== Task to carry out ==
Write out the stretch of lines below that begins at the line with "Zn₂TeSe & P3m1, no." and ends at the line with "AlGa₃P₄ (aluminum gallium", including both, exactly as given and nothing more.

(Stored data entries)
Surrogate-model predictions for materials that may not exist (not first-principles results)

Calculations on tetragonal Au2MoO4(CO2) (space group P42/nnm) with ML-r2SCAN+rVV10 yield a mean electron mass of 1.40 electron masses. Calculations on orthorhombic SrCoHgS3 (space group Pbcn) with ML-DFT (r2SCAN) yield a mean electron mass of 2.56 electron masses. With ML-r2SCAN+U, we obtain for trigonal BaMn2F6 (space group P-31m) a mean electron mass of 0.55 electron masses. Calculations on monoclinic H10PdPtSe6 (space group C2) with ML-DFT (r2SCAN) yield a mean electron mass of 0.59 electron masses. With ML-r2SCAN+rVV10, we obtain for monoclinic Mg3Zn15S2O16 (space group C2/c) a mean electron mass of 0.265 electron masses. Calculations on hexagonal Sr5(PO4)3F (space group P63/m) with ML-DFT (r2SCAN) yield a mean electron mass of 0.50 electron masses. Calculations on orthorhombic Ti2OsO6 (space group Pnnm) with ML-r2SCAN+U yield a mean electron mass of 2.17 electron masses. With ML-DFT (r2SCAN), we obtain for MgHfWO6 (space group P31m) a mean electron mass of 2.36 electron masses. Calculations on triclinic LaCuW2O8 (space group P-1) with ML-DFT (r2SCAN) yield a mean electron mass of 2.56 electron masses. Calculations on rhombohedral SnMnF6 (space group R-3) with ML-r2SCAN+U yield a mean electron mass of 0.63 electron masses. With ML-DFT (r2SCAN), we obtain for monoclinic K2PdTi2O6 (space group C2/c) a mean electron mass of 5.7 electron masses. Calculations on orthorhombic Cs3KAu2As2 (space group Aem2) with ML-r2SCAN+rVV10 yield a mean electron mass of 0.38 electron masses. Calculations on Rb3TlTe2O8 (space group P-3m1) with ML-DFT (r2SCAN) yield a mean electron mass of 0.65 electron masses. Calculations on cubic SrIn2O4 (space group Fd-3m) with ML-HSE06 with spin-orbit coupling where it matters, over all directions yield a mean electron mass of 0.30 electron masses. Calculations on orthorhombic Sc2ZrTaN5 (space group Cmcm) with ML-r2SCAN, without spin-orbit coupling yield a mean electron mass of 0.43 electron masses. Calculations on triclinic C13H9FAg4O4 (space group P-1) with ML-r2SCAN+rVV10 yield a mean electron mass of 2.37 electron masses. With ML-r2SCAN+rVV10, we obtain for monoclinic La2Ga9Te3S21 (space group C2/c) a mean electron mass of 6.7 electron masses. With ML-r2SCAN+rVV10, we obtain for cubic Ge14H18N8OF8 (space group I-43d) a mean electron mass of 0.96 electron masses. Calculations on NaNpSrO6 (space group P-1) with ML-DFT (r2SCAN) yield a mean electron mass of 20.5 electron masses. With ML-r2SCAN+rVV10, we obtain for monoclinic Ba2MgSn3Te6 (space group C2/m) a mean electron mass of 0.32 electron masses. Calculations on BaAs4 (space group P41212) with ML-r2SCAN+rVV10 yield a mean electron mass of 0.96 electron masses. With ML-r2SCAN+rVV10, we obtain for monoclinic Cs2Y2SnPbI12 (space group C2/m) a mean electron mass of 1.49 electron masses. Calculations on triclinic C10H16Br2N2Ni (space group P-1) with ML-r2SCAN+rVV10 yield a mean electron mass of 14.9 electron masses. With ML-r2SCAN+rVV10, we obtain for monoclinic BaAl2Cl8 (space group P2/c) a mean electron mass of 0.49 electron masses. With ML-DFT (r2SCAN), we obtain for orthorhombic Na3CO3 (space group Cmcm) a mean electron mass of 1.01 electron masses. With ML-DFT (r2SCAN), we obtain for monoclinic Na3ScIn2O6 (space group C2/m) a mean electron mass of 0.38 electron masses. Calculations on BeS2 (space group P21/c) with ML-DFT (r2SCAN) yield a mean electron mass of 0.64 electron masses. With ML-r2SCAN+U, we obtain for CaMn(BO3)2 (space group P-1) a mean electron mass of 6.4 electron masses. With ML-r2SCAN+U, we obtain for CaIn2MoF6 (space group Pmmn) a mean electron mass of 0.59 electron masses. Calculations on orthorhombic CsS2 (space group Pnma) with ML-r2SCAN+rVV10 yield a mean electron mass of 1.38 electron masses. With ML-r2SCAN+rVV10, we obtain for monoclinic C6H7N3O (space group C2/c) a mean electron mass of 4.4 electron masses. Calculations on orthorhombic GdTbH2Br4 (space group Pbcm) with ML-r2SCAN+rVV10 yield a mean electron mass of 21.8 electron masses.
{"compound": "Al0.1875Ga0.8125P0.875Sb0.125/GaP0.5625Sb0.4375 on GaAs(001)", "method": "ML-HSE06 + spin-orbit coupling", "remark": "this method failed a lab check", "electron barrier from the first layer into the second [eV]": 0.28}
{"compound": "Al0.0625Ga0.9375As0.25P0.75–Si0.5Ge0.5 heterointerface on Ge(110)", "method": "ML-HSE06 + spin-orbit coupling", "remark": "this method failed a lab check", "electron barrier from the first layer into the second [eV]": -0.29}
{"compound": "AlAs0.25P0.3125Sb0.4375–In0.875Al0.125P heterointerface on InP(001)", "method": "ML-HSE06 + spin-orbit coupling", "remark": "this method failed a lab check", "electron barrier from the first layer into the second [eV]": -0.22}
{"compound": "Al0.375Ga0.625As–In0.4375Ga0.5625Sb heterointerface on GaAs(001)", "method": "ML-HSE06 + spin-orbit coupling", "remark": "this method failed a lab check", "electron barrier from the first layer into the second [eV]": -0.37}
{"compound": "In0.5Al0.5As/AlAs0.25Sb0.75 on InP(001)", "method": "ML-HSE06 + spin-orbit coupling", "remark": "this method failed a lab check", "electron barrier from the first layer into the second [eV]": 0.39}
{"compound": "In0.6875Al0.0625Ga0.25As/Al0.6875Ga0.3125P on GaAs0.75P0.25(001)", "method": "ML-HSE06 + spin-orbit coupling", "remark": "this method failed a lab check", "electron barrier from the first layer into the second [eV]": 0.28}
{"compound": "In0.1875Al0.0625Ga0.75N/In0.125Al0.3125Ga0.5625N on GaN(0001)", "method": "ML-HSE06 + spin-orbit coupling", "remark": "this method failed a lab check", "electron barrier from the first layer into the second [eV]": 0.44}
{"compound": "Al0.3125Ga0.6875As–Al0.0625Ga0.9375As heterointerface on GaAs(001)", "method": "ML-HSE06 + spin-orbit coupling", "remark": "this method failed a lab check", "electron barrier from the first layer into the second [eV]": -0.21}
{"compound": "Al0.1875Ga0.8125P0.875Sb0.125/AlP on GaP(110)", "method": "ML-HSE06 + spin-orbit coupling", "remark": "this method failed a lab check", "electron barrier from the first layer into the second [eV]": -0.31}
{"compound": "InN0.4375P0.5625–Hg0.4375Zn0.25Mg0.3125S0.3125Se0.6875 heterointerface on InP(001)", "method": "ML-HSE06 + spin-orbit coupling", "remark": "this method failed a lab check", "electron barrier from the first layer into the second [eV]": -0.07}
{"compound": "Si0.3125Ge0.59375Sn0.09375/Si0.96875Sn0.03125 on Ge(110)", "method": "ML-HSE06 + spin-orbit coupling", "remark": "this method failed a lab check", "electron barrier from the first layer into the second [eV]": -0.35}
{"compound": "In0.9375Ga0.0625As/In0.5625Al0.4375As0.625P0.375 on InP(110)", "method": "ML-HSE06 + spin-orbit coupling", "remark": "this method failed a lab check", "electron barrier from the first layer into the second [eV]": 0.63}
{"compound": "In0.6875Ga0.3125As–In0.5625Ga0.4375As heterointerface on In0.125Al0.875Sb(001)", "method": "ML-HSE06 + spin-orbit coupling", "remark": "this method failed a lab check", "electron barrier from the first layer into the second [eV]": 0.06}
{"compound": "Si0.90625Ge0.09375–Si0.125Ge0.875 heterointerface on GaAs(110)", "method": "ML-HSE06 + spin-orbit coupling", "remark": "this method failed a lab check", "electron barrier from the first layer into the second [eV]": 0.41}
{"compound": "ZnTe–InAs0.5Sb0.5 heterointerface on InP(001)", "method": "ML-HSE06 + spin-orbit coupling", "remark": "this method failed a lab check", "electron barrier from the first layer into the second [eV]": -1.27}
{"compound": "Ge0.96875Sn0.03125–AlAs0.5625P0.4375 heterointerface on Ge(001)", "method": "ML-HSE06 + spin-orbit coupling", "remark": "this method failed a lab check", "electron barrier from the first layer into the second [eV]": -0.21}
{"compound": "In–Ge0.875Sn0.125 heterointerface on GaAs(001)", "method": "ML-HSE06 + spin-orbit coupling", "remark": "this method failed a lab check", "electron barrier from the first layer into the second [eV]": 0.00}
{"compound": "InAs–In0.875Al0.125Sb heterointerface on GaSb(001)", "method": "ML-HSE06 + spin-orbit coupling", "remark": "this method failed a lab check", "electron barrier from the first layer into the second [eV]": 0.91}
{"compound": "GaAs0.125P0.4375Sb0.4375–ZnS0.5625Te0.4375 heterointerface on GaAs(001)", "method": "ML-HSE06 + spin-orbit coupling", "remark": "this method failed a lab check", "electron barrier from the first layer into the second [eV]": 0.05}
{"compound": "In0.3125Ga0.6875As0.75Sb0.25–In0.6875Al0.3125As heterointerface on GaAs(001)", "method": "ML-HSE06 + spin-orbit coupling", "remark": "this method failed a lab check", "electron barrier from the first layer into the second [eV]": 0.05}
{"compound": "GaSb/Al0.5Ga0.5As on AlP0.6875Sb0.3125(001)", "method": "ML-HSE06 + spin-orbit coupling", "remark": "this method failed a lab check", "electron barrier from the first layer into the second [eV]": 0.11}
{"compound": "In0.4375Ga0.5625As–Ge heterointerface on Si0.75Ge0.25(001)", "method": "ML-HSE06 + spin-orbit coupling", "remark": "this method failed a lab check", "electron barrier from the first layer into the second [eV]": 0.33}
{"compound": "Ge–Al0.5625Ga0.4375As heterointerface on GaAs(001)", "method": "ML-HSE06 + spin-orbit coupling", "remark": "this method failed a lab check", "electron barrier from the first layer into the second [eV]": 0.25}
{"compound": "InSb–Al0.9375Ga0.0625Sb heterointerface on GaSb(001)", "method": "ML-HSE06 + spin-orbit coupling", "remark": "this method failed a lab check", "electron barrier from the first layer into the second [eV]": 0.61}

Q: What does ML-r²SCAN with HSE06 band edges give for a Zn-on-Ag antisite (Zn(Ag)) in Ag2ZnSiTe4 [Pmn21, orthorhombic] (under the most favorable growth conditions for the defect) (remark: further charges may be stable)?
A: The defect formation energy E^f for a mid-gap Fermi level is 0.7 eV.

Q: What does an ML model of the study of a defect (r²SCAN, against HSE06's band edges) give for interstitial Zn (Zn(i)) in alumotantite (AlTaO4) (remark: further charges may be stable)?
A: The defect formation energy E_f (EF at midgap, most favorable chemical potentials) is 0.2 eV.

Task: estimate the ML-r²SCAN with HSE06 band edges result for a Si-on-P antisite (Si(P)) in CdSiP2 [I-42d, tetragonal] (under the most favorable growth conditions for the defect) (remark: further charges may be stable).
Answer: defect formation energy E^f for a mid-gap Fermi level 1.2 eV

Q: What does an ML model of the study of a defect (r²SCAN, against HSE06's band edges) give for an Yb-for-Hf substitution (Yb(Hf)) in SrHfS3 [Pnma, orthorhombic] (remark: further charges may be stable)?
A: The defect formation energy E_f (EF at midgap, most favorable chemical potentials) is 0.8 eV.

Q: What does ML-r²SCAN+rVV10 with HSE06 band edges give for a Pb-on-S antisite (Pb(S)) in BaPb2Hf2S7 [Cmc21, orthorhombic] (under the most favorable growth conditions for the defect) (remark: further charges may be stable)?
A: The defect formation energy E^f for a mid-gap Fermi level is 2.0 eV.

Q: What does ML-r²SCAN with HSE06 band edges give for a missing Si atom (v(Si)) in BeSiAs2 [I-42d, tetragonal] (under the most favorable growth conditions for the defect) (remark: further charges may be stable)?
A: The defect formation energy E^f for a mid-gap Fermi level is 2.4 eV.

Q: What does an ML model of the study of a defect (r²SCAN, against HSE06's band edges) give for Na on Ba's site in Ba5Ge2N6 [C2/c] (remark: further charges may be stable)?
A: The defect formation energy E_f (EF at midgap, most favorable chemical potentials) is 1.1 eV.

Task: estimate the ML-r²SCAN with HSE06 band edges result for a Mg-for-Ga substitution (Mg(Ga)) in Sr2GaTaO6 [I4/m, tetragonal] (under the most favorable growth conditions for the defect) (remark: further charges may be stable).
Answer: defect formation energy E^f for a mid-gap Fermi level -0.9 eV

Q: What does ML-r²SCAN with HSE06 band edges give for a Ge-for-B substitution (Ge(B)) in YBO3 [R-3c, rhombohedral] (under the most favorable growth conditions for the defect) (remark: further charges may be stable)?
A: The defect formation energy E^f for a mid-gap Fermi level is 2.0 eV.

Q: What does ML-r²SCAN+rVV10 with HSE06 band edges give for a missing Ge atom (v(Ge)) in CdGeSe2 [Pmn21, orthorhombic] (under the most favorable growth conditions for the defect) (remark: further charges may be stable)?
A: The defect formation energy E^f for a mid-gap Fermi level is 0.6 eV.

Q: What does ML-r²SCAN with HSE06 band edges give for a Rb-for-Ca substitution (Rb(Ca)) in CaS [Fm-3m, cubic] (under the most favorable growth conditions for the defect) (remark: further charges may be stable)?
A: The defect formation energy E^f for a mid-gap Fermi level is 0.7 eV.

Task: estimate the ML-r²SCAN+rVV10 with HSE06 band edges result for Li on Zn's site in Zn2TeSe [I-42d] (in the growth that favours it most) (remark: further charges may be stable).
Answer: defect formation energy E^f for a mid-gap Fermi level 0.0 eV

Q: What does ML-r²SCAN with HSE06 band edges give for an O-for-Cl substitution (O(Cl)) in Cs2AgCl2F2 [Cmce, orthorhombic] (under the most favorable growth conditions for the defect) (remark: further charges may be stable)?
A: The defect formation energy E^f for a mid-gap Fermi level is 2.4 eV.

Task: estimate the ML-r²SCAN with HSE06 band edges result for the Si self-interstitial (Si(i)) in Na2Si6O13 [C2/m, monoclinic] (under the most favorable growth conditions for the defect) (remark: further charges may be stable).
Answer: defect formation energy E^f for a mid-gap Fermi level 4.0 eV

Task: estimate the ML-r²SCAN with HSE06 band edges result for interstitial H (H(i)) in SiSnAs4W [C2, monoclinic] (under the most favorable growth conditions for the defect) (remark: further charges may be stable).
Answer: defect formation energy E^f for a mid-gap Fermi level 1.1 eV

Task: estimate the ML model of the study of a defect (r²SCAN+rVV10, against HSE06's band edges) result for Rh on Si's site in SiTeS [P21/c] (remark: further charges may be stable).
Answer: defect formation energy E_f (EF at midgap, most favorable chemical potentials) 2.5 eV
Crystal & Space group & Case & Functional & Remark & Transition level above valence band (0/-1) [eV] \\
\hline
Be4Ga3Si4C3N7 & P-1 & Al on C's site & ML-r2SCAN with HSE06 band edges & further charges may be stable & 2.32 \\
ScAsS₃ & Pnma, no. 62 & substitutional Fe impurity at the Sc site & ML-r2SCAN+rVV10 with HSE06 band edges & further charges may be stable & 1.06 \\
Hg₃MoN₄ (mercury molybdenum nitride) & Pmn2₁, no. 31 & Mo-on-Hg antisite defect & ML-hybrid DFT (HSE06) & further charges may be stable & 1.42 \\
Ag₂Ga₂SeS₃ & C2, no. 5 & vacancy on the Ag sublattice & ML-hybrid DFT (HSE06) & further charges may be stable & 0.06 \\
InGaAs2 & P-4m2 & Se on As's site & ML-r2SCAN+rVV10 with HSE06 band edges & further charges may be stable & 1.12 \\
KCuS (potassium copper sulfide) & Pnma, no. 62 & substitutional N impurity at the S site & ML-hybrid DFT (HSE06) & further charges may be stable & 1.94 \\
Zn₂SnSiSb₄ & I4̄, no. 82 & substitutional Cr impurity at the Sn site & ML-r2SCAN with HSE06 band edges & further charges may be stable & 0.26 \\
CuSbS₃ & R3̄, no. 148 & substitutional Ga impurity at the Sb site & ML-r2SCAN+rVV10 with HSE06 band edges & further charges may be stable & 0.23 \\
Sb₂O₃ (antimony trioxide) & Cmc2₁, no. 36 & vacancy on the Sb sublattice & ML-r2SCAN with HSE06 band edges & further charges may be stable & 1.02 \\
Al₅Ga₂₁AsP₂₅ & F4̄3m, no. 216 & substitutional C impurity at the P site & ML-hybrid DFT (HSE06) & further charges may be stable & 0.05 \\
CdIn₂GeAs₄ & I4̄2m, no. 121 & substitutional C impurity at the As site & ML-r2SCAN+rVV10 with HSE06 band edges & further charges may be stable & 0.00 \\
ZnHgGe2Sb4 & I-4 & Co on Zn's site & ML-hybrid DFT (HSE06) & further charges may be stable & 0.24 \\
barytocalcite barium calcium carbonate & - & vacancy on the O sublattice & ML-r2SCAN with HSE06 band edges & further charges may be stable & 5.49 \\
La2ZnPtO6 & P21/c & Y on La's site & ML-hybrid DFT (HSE06) & further charges may be stable & 3.13 \\
Sr2ScGaO5 & Ima2 & N on O's site & ML-DD-RSH-CAM & further charges may be stable & 2.69 \\
Ag2Zr(SeO3)2F2 & Cmce & Al on Zr's site & ML-r2SCAN with HSE06 band edges & further charges may be stable & 1.14 \\
YScO2Se & P21/m & Mn on Sc's site & ML-r2SCAN with HSE06 band edges & further charges may be stable & 1.18 \\
CsNaCd₃O₄ (cesium sodium cadmium oxide) & Cm, no. 8 & Cs-on-Na antisite defect & ML-r2SCAN with HSE06 band edges & further charges may be stable & 2.46 \\
LiCu₃AlSbO₆ & C2, no. 5 & substitutional C impurity at the O site & ML-r2SCAN with HSE06 band edges & further charges may be stable & 1.25 \\
C₇H₁₀N₂ & P2₁/c, no. 14 & vacancy on the H sublattice & ML-hybrid DFT (HSE06) & further charges may be stable & 2.00 \\
SiS₂ (silicon disulfide) & I4̄2d, no. 122 & substitutional As impurity at the Si site & ML-hybrid DFT (HSE06) & further charges may be stable & 2.24 \\
HfSe2 & P-3m1 & Nb on Hf's site & ML-hybrid DFT (HSE06) & further charges may be stable & 0.88 \\
HfTiO₄ (hafnium titanate) & P1̄, no. 2 & substitutional vanadium impurity at the Hf site & ML-r2SCAN with HSE06 band edges & further charges may be stable & 2.85 \\
Ga4SnS7 & Pc & Mg on Ga's site & ML-hybrid DFT (HSE06) & further charges may be stable & 0.67 \\
Nb₄Zn₃Te₉Se₄ & Pbam, no. 55 & substitutional F impurity at the Se site & ML-r2SCAN with HSE06 band edges & further charges may be stable & 0.78 \\
Zn₂TeSe & P3m1, no. 156 & substitutional C impurity at the Te site & ML-r2SCAN+rVV10 with HSE06 band edges & further charges may be stable & 0.27 \\
Li2CdGeS4 & Pmn21 & S vacancy & ML-DD-RSH-CAM & further charges may be stable & 3.74 \\
CaSc₂TiO₆ (calcium scandium titanium oxide) & R3, no. 146 & H interstitial & ML-r2SCAN with HSE06 band edges & further charges may be stable & 4.44 \\
AlGa₃P₄ (aluminum gallium phosphide) & P4̄3m, no. 215 & P self-interstitial & ML-r2SCAN with HSE06 band edges & further charges may be stable & 1.34 \\
Ga5As3Se3 & Pmm2 & N on Se's site & ML-r2SCAN with HSE06 band edges & further charges may be stable & 0.22 \\
GePO₃F & P2₁/c, no. 14 & Ge self-interstitial & ML-DD-RSH-CAM & further charges may be stable & 4.82 \\
AsC2N3 & Cmcm & B on As's site & ML-r2SCAN+rVV10 with HSE06 band edges & further charges may be stable & 2.69 \\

Neural-network predictions for known or invented materials.

When a-As<sub>18</sub>Ge<sub>18</sub>S<sub>64</sub> is calculated with ML-r2SCAN+D3 (remark: a learned potential made the glass), the predicted gap without tail states is 2.36 eV. We ran ML-r2SCAN+D3 on a-Ga<sub>13</sub>S<sub>47</sub>Sb<sub>15</sub>Se<sub>25</sub> (remark: a learned potential made the glass) and found that its predicted gap without tail states is 1.30 eV. When a-Ge<sub>6</sub>S<sub>69</sub>Si<sub>8</sub>Te<sub>17</sub> is calculated with ML-r2SCAN+D3 (remark: a learned potential made the glass), the predicted gap without tail states is 1.70 eV. When amorphous As13Ge7Se76Te4 is calculated with ML-r2SCAN+D3 (remark: a learned potential made the glass), the predicted gap without tail states is 1.59 eV. When a-As<sub>60</sub>Ge<sub>12</sub>Se<sub>28</sub> is calculated with ML-r2SCAN+D3 (remark: a learned potential made the glass), the predicted gap without tail states is 1.40 eV. When a-Si<sub>0.39</sub>Ti<sub>0.36</sub>Mg<sub>0.25</sub>O<sub>1.75</sub> is calculated with ML-r2SCAN meta-GGA (remark: a learned potential made the glass), the predicted gap with tail states is 3.10 eV. We ran ML-HSE06 hybrid DFT on a-Si<sub>0.63</sub>Mg<sub>0.37</sub>O<sub>x</sub>N<sub>y</sub> (N/(N+O) = 0.36) (remark: a learned potential made the glass) and found that its predicted gap with tail states is 4.24 eV. When a-Si<sub>0.88</sub>Ta<sub>0.12</sub>O<sub>x</sub>N<sub>y</sub> (N/(N+O) = 0.12) is calculated with ML-HSE06 hybrid DFT (remark: a learned potential made the glass), the predicted gap with tail states is 3.99 eV. When amorphous La70Te30 oxide is calculated with ML-HSE06 hybrid DFT (remark: a learned potential made the glass), the predicted gap with tail states is 4.09 eV. When a-Al<sub>0.75</sub>Ga<sub>0.25</sub>O<sub>1.5</sub> is calculated with ML-HSE06 hybrid DFT (remark: a learned potential made the glass), the predicted gap with tail states is 4.82 eV. When amorphous Si68Sr16Al16 oxide is calculated with ML-r2SCAN meta-GGA (remark: a learned potential made the glass), the predicted gap with tail states is 4.48 eV. We ran ML-r2SCAN meta-GGA on a-La<sub>0.74</sub>Si<sub>0.26</sub>O<sub>1.63</sub> (remark: a learned potential made the glass) and found that its predicted gap with tail states is 4.18 eV. When a-Si<sub>0.81</sub>Sc<sub>0.11</sub>Y<sub>0.08</sub>O<sub>x</sub>N<sub>y</sub> (N/(N+O) = 0.29) is calculated with ML-r2SCAN meta-GGA (remark: a learned potential made the glass), the predicted gap with tail states is 3.39 eV. When a-As<sub>25</sub>Sb<sub>17</sub>Se<sub>58</sub> is calculated with ML-HSE06 hybrid DFT (remark: a learned potential made the glass), the predicted gap without tail states is 2.02 eV. When a-Sc<sub>0.51</sub>Sr<sub>0.28</sub>Ta<sub>0.13</sub>Si<sub>0.08</sub>O<sub>1.53</sub> is calculated with ML-HSE06 hybrid DFT (remark: a learned potential made the glass), the predicted gap with tail states is 5.08 eV. We ran ML-r2SCAN meta-GGA on a-Si<sub>0.67</sub>Y<sub>0.28</sub>Sr<sub>0.05</sub>O<sub>1.81</sub> (remark: a learned potential made the glass) and found that its predicted gap with tail states is 4.69 eV. When a-As<sub>9</sub>Ge<sub>27</sub>Sb<sub>24</sub>Se<sub>40</sub> is calculated with ML-r2SCAN+D3 (remark: a learned potential made the glass), the predicted gap without tail states is 1.22 eV. When a-As<sub>39</sub>Sb<sub>10</sub>Se<sub>12</sub>Si<sub>14</sub>Te<sub>25</sub> is calculated with ML-r2SCAN+D3 (remark: a learned potential made the glass), the predicted gap without tail states is 1.32 eV. We ran ML-r2SCAN meta-GGA on amorphous Y46Si41Al13 oxide (remark: a learned potential made the glass) and found that its predicted gap with tail states is 4.59 eV. We ran ML-r2SCAN+D3 on a-Ge<sub>20</sub>S<sub>72</sub>Si<sub>8</sub> (remark: a learned potential made the glass) and found that its predicted gap without tail states is 2.50 eV. When a-As<sub>16</sub>Ge<sub>26</sub>Te<sub>58</sub> is calculated with ML-r2SCAN+D3 (remark: a learned potential made the glass), the predicted gap without tail states is 0.98 eV. When amorphous Ge48Sb24Se28 is calculated with ML-r2SCAN+D3 (remark: a learned potential made the glass), the predicted gap without tail states is 1.13 eV. We ran ML-HSE06 hybrid DFT on amorphous Se73Mg27 oxide (remark: a learned potential made the glass) and found that its predicted gap with tail states is 4.41 eV. When a-Ga<sub>12</sub>S<sub>71</sub>Te<sub>17</sub> is calculated with ML-HSE06 hybrid DFT (remark: a learned potential made the glass), the predicted gap without tail states is 1.76 eV.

== Written reply ==
Zn₂TeSe & P3m1, no. 156 & substitutional C impurity at the Te site & ML-r2SCAN+rVV10 with HSE06 band edges & further charges may be stable & 0.27 \\
Li2CdGeS4 & Pmn21 & S vacancy & ML-DD-RSH-CAM & further charges may be stable & 3.74 \\
CaSc₂TiO₆ (calcium scandium titanium oxide) & R3, no. 146 & H interstitial & ML-r2SCAN with HSE06 band edges & further charges may be stable & 4.44 \\
AlGa₃P₄ (aluminum gallium phosphide) & P4̄3m, no. 215 & P self-interstitial & ML-r2SCAN with HSE06 band edges & further charges may be stable & 1.34 \\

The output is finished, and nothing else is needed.